WORK TASK: Once the line containing "the reaction IrO(CH2CHCH2)*" has been written out, stop; until then, restate each line of the entries below word for word from the first.
::::
Simulation summary

compound & case & theory & remark & result \\
\hline
bcc Mo symmetric tilt Σ9 (114)/[1-10] GB with O solute & solute coverage of one atom per 0.84 nm² & r2SCAN & only its sign was checked against measurements & Rice-Wang change in the work of separation per solute atom (negative if embrittling) (solute left where the cleavage finds it) -1.31 eV; change in the work of separation per area (solute left where the cleavage finds it) -0.25 J/m² \\
the reaction IrO(CH2CHCH2)* → IrO* + CH2CHCH2* on Ir(111) & - & rev-vdW-DF2 & this method puts whole depositions too far uphill & reaction energy (each species adsorbed separately) -0.63 eV \\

First-principles data

We ran r²SCAN on body-centered cubic metallic silver (at 7.5 GPa) and found that its DOS within ~0.2 eV of EF is 0.263 states/eV per atom and its Fermi-surface average of vF is 14.53 10⁵ m/s. When BaPdSb2 (Cmcm) is calculated with r²SCAN+SOC (remark: doubtful: it includes the strain energy of another functional's geometry), the E_f is -0.9 eV/atom. We ran B1WC on bismuth tungsten oxide (Bi2WO6) (C2/m) (-1.5% uniaxial strain along [010]) and found that its theoretical minimum direct energy gap is 3.356 eV. We ran r²SCAN on Ge2Si7C (Imm2) and found that its distance from germanium to the furthest atom in its first coordination sphere is 2.358 angstrom. We ran RPA@r²SCAN on LaTaN2O (Fmmm) (started as C2/m) and found that its ΔE (vs. Fmmm phase) is 0.520 meV atom⁻¹. We ran PBEsol+DMFT on Nb4W2CoAg (R-3m) and found that its theoretical E_gap is 0.0 eV. When Zr2Pd2InP (I-42d) is calculated with r²SCAN, the energy at which optical absorption first reaches 10 per micrometre is 1.351 eV, the reflectance at 589 nm is 49.95 %, the index of refraction n for 589 nm light is 4.815, the optical constant k at λ = 589 nm is 2.160, the index of refraction n for 193 nm light is 1.890 and the optical constant k at λ = 193 nm is 2.344. When calcium ferrite-type CaAl2O4 (Pnma) (-3% biaxial strain in the (001) plane) is calculated with r²SCAN, the average in-plane stress (tensile positive) is -14.15 GPa.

- tetragonal La$_{2}$Sb [I4/mmm, no. 139], (105) surface plane: r2SCAN+rVV10 surface energy 1.00 J/m2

Simulation summary

At the HSE level, NaBaHgSb in No. 216 shows a Poisson's ratio (Hill average) of 0.320, a longitudinal speed of sound in a polycrystal of 2.575 km/s, a transverse speed of sound in a polycrystal of 1.324 km/s and an elastic Debye temperature of 137.9 K.

At the HSE06+D3 level, PF3 in No. 186 (at 4 GPa) shows a calculated smallest direct gap of 7.613 eV.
PbAlIO6 (space group P312, trigonal)
functional: HSE06 with spin-orbit coupling
uniaxial spin fraction at the CB edge (HSE06): 50 %
HSE06 spin splitting at the conduction band minimum: 15 meV
energy gap Eg from the HSE06 hybrid functional with spin–orbit interaction: 3.25 eV
HSE06 spin splitting at the valence band maximum: 2 meV
Rashba parameter at the conduction band minimum (HSE06): 0.34 eV Å
HSE06-calculated overall uniaxial share of spin polarisation at the conduction band edge: 50 %

PbHg2SeS2 (space group C2)
functional: HSE06 with spin-orbit coupling
uniaxial spin fraction at the CB edge (HSE06): 97 %
HSE06 spin splitting at the conduction band minimum: 102 meV
energy gap Eg from the HSE06 hybrid functional with spin–orbit interaction: 1.57 eV
HSE06 spin splitting at the valence band maximum: 52 meV
Rashba parameter at the conduction band minimum (HSE06): 0.88 eV Å
HSE06-calculated overall uniaxial share of spin polarisation at the conduction band edge: 77 %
::::
WRITTEN SOLUTION:
Simulation summary

compound & case & theory & remark & result \\
\hline
bcc Mo symmetric tilt Σ9 (114)/[1-10] GB with O solute & solute coverage of one atom per 0.84 nm² & r2SCAN & only its sign was checked against measurements & Rice-Wang change in the work of separation per solute atom (negative if embrittling) (solute left where the cleavage finds it) -1.31 eV; change in the work of separation per area (solute left where the cleavage finds it) -0.25 J/m² \\
the reaction IrO(CH2CHCH2)* → IrO* + CH2CHCH2* on Ir(111) & - & rev-vdW-DF2 & this method puts whole depositions too far uphill & reaction energy (each species adsorbed separately) -0.63 eV \\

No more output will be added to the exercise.